Your task is to copy the lines of the data below from the line holding "- InAlAs (In content 93.75%)–In0.875Ga0.125As0.5Sb0.5" through the line holding "- In0.9375Al0.0625As0.875Sb0.125/In0.9375Al0.0625As0.75Sb0.25 on", inclusive, exactly and with nothing added.

◆ Collected data:
::::
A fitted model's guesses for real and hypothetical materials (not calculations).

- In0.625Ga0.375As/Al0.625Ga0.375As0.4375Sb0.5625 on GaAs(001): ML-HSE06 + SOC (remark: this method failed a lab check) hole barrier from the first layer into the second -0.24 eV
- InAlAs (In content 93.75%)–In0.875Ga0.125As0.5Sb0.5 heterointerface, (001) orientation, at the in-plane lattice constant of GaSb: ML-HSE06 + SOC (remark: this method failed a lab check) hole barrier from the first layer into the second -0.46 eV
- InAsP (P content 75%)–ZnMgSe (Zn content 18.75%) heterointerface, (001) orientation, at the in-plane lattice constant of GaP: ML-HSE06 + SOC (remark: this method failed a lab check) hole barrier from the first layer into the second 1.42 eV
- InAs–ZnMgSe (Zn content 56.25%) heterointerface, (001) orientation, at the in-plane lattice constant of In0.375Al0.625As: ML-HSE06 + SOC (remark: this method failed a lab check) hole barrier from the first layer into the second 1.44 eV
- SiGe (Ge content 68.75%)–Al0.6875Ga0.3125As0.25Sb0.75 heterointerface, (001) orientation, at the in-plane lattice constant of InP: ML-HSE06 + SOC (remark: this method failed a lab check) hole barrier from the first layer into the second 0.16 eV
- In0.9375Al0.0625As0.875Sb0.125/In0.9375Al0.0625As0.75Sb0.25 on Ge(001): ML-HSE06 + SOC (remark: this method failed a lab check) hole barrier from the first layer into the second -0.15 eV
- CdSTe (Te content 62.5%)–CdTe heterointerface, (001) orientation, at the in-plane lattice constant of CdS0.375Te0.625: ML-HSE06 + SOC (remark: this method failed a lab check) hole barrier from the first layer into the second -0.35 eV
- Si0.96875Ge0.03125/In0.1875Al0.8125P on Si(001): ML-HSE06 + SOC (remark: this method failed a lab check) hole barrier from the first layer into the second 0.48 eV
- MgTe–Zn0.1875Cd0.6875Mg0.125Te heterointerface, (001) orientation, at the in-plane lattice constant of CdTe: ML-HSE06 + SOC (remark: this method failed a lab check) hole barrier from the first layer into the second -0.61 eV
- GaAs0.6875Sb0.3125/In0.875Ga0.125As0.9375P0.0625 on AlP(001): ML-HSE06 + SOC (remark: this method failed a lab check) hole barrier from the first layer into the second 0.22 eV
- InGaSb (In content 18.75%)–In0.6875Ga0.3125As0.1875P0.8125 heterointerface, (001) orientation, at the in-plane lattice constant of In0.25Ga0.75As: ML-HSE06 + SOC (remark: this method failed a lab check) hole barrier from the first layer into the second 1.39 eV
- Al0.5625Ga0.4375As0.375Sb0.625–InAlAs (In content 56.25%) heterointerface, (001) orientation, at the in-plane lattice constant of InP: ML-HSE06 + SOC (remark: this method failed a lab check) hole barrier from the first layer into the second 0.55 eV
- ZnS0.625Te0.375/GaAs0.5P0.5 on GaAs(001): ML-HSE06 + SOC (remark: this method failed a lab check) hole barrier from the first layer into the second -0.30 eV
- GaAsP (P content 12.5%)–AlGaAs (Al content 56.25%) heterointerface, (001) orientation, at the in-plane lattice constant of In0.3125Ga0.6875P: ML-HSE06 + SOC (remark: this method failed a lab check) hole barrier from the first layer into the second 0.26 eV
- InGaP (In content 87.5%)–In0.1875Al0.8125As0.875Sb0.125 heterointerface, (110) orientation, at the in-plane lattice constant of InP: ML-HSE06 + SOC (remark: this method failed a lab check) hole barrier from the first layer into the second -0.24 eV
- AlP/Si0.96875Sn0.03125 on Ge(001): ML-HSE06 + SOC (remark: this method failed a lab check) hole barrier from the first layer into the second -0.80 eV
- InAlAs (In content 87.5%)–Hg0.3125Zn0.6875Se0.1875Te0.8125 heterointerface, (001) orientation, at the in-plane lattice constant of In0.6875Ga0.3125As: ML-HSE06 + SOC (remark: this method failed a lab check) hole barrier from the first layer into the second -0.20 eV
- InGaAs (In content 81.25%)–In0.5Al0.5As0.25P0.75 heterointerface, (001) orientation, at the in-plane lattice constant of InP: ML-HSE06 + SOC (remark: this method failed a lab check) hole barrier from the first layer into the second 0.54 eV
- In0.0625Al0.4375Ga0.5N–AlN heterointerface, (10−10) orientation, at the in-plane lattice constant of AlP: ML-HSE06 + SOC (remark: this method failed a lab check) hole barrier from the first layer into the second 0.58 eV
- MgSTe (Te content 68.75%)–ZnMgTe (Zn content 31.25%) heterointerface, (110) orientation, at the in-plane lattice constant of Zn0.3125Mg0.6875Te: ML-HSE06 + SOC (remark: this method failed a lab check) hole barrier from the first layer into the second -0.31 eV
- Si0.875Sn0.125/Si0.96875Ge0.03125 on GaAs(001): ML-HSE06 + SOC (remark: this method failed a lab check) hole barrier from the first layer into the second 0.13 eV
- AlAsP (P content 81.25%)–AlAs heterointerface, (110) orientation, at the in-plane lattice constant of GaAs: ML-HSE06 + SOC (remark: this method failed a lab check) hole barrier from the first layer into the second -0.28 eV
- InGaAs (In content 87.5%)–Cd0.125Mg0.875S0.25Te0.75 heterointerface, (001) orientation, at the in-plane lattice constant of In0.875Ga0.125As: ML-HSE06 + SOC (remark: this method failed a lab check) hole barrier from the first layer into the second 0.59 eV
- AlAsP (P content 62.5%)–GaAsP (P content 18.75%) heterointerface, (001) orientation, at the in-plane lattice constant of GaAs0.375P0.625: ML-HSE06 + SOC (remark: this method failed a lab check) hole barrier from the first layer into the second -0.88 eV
::::
◆ THE ANSWER:
- InAlAs (In content 93.75%)–In0.875Ga0.125As0.5Sb0.5 heterointerface, (001) orientation, at the in-plane lattice constant of GaSb: ML-HSE06 + SOC (remark: this method failed a lab check) hole barrier from the first layer into the second -0.46 eV
- InAsP (P content 75%)–ZnMgSe (Zn content 18.75%) heterointerface, (001) orientation, at the in-plane lattice constant of GaP: ML-HSE06 + SOC (remark: this method failed a lab check) hole barrier from the first layer into the second 1.42 eV
- InAs–ZnMgSe (Zn content 56.25%) heterointerface, (001) orientation, at the in-plane lattice constant of In0.375Al0.625As: ML-HSE06 + SOC (remark: this method failed a lab check) hole barrier from the first layer into the second 1.44 eV
- SiGe (Ge content 68.75%)–Al0.6875Ga0.3125As0.25Sb0.75 heterointerface, (001) orientation, at the in-plane lattice constant of InP: ML-HSE06 + SOC (remark: this method failed a lab check) hole barrier from the first layer into the second 0.16 eV
- In0.9375Al0.0625As0.875Sb0.125/In0.9375Al0.0625As0.75Sb0.25 on Ge(001): ML-HSE06 + SOC (remark: this method failed a lab check) hole barrier from the first layer into the second -0.15 eV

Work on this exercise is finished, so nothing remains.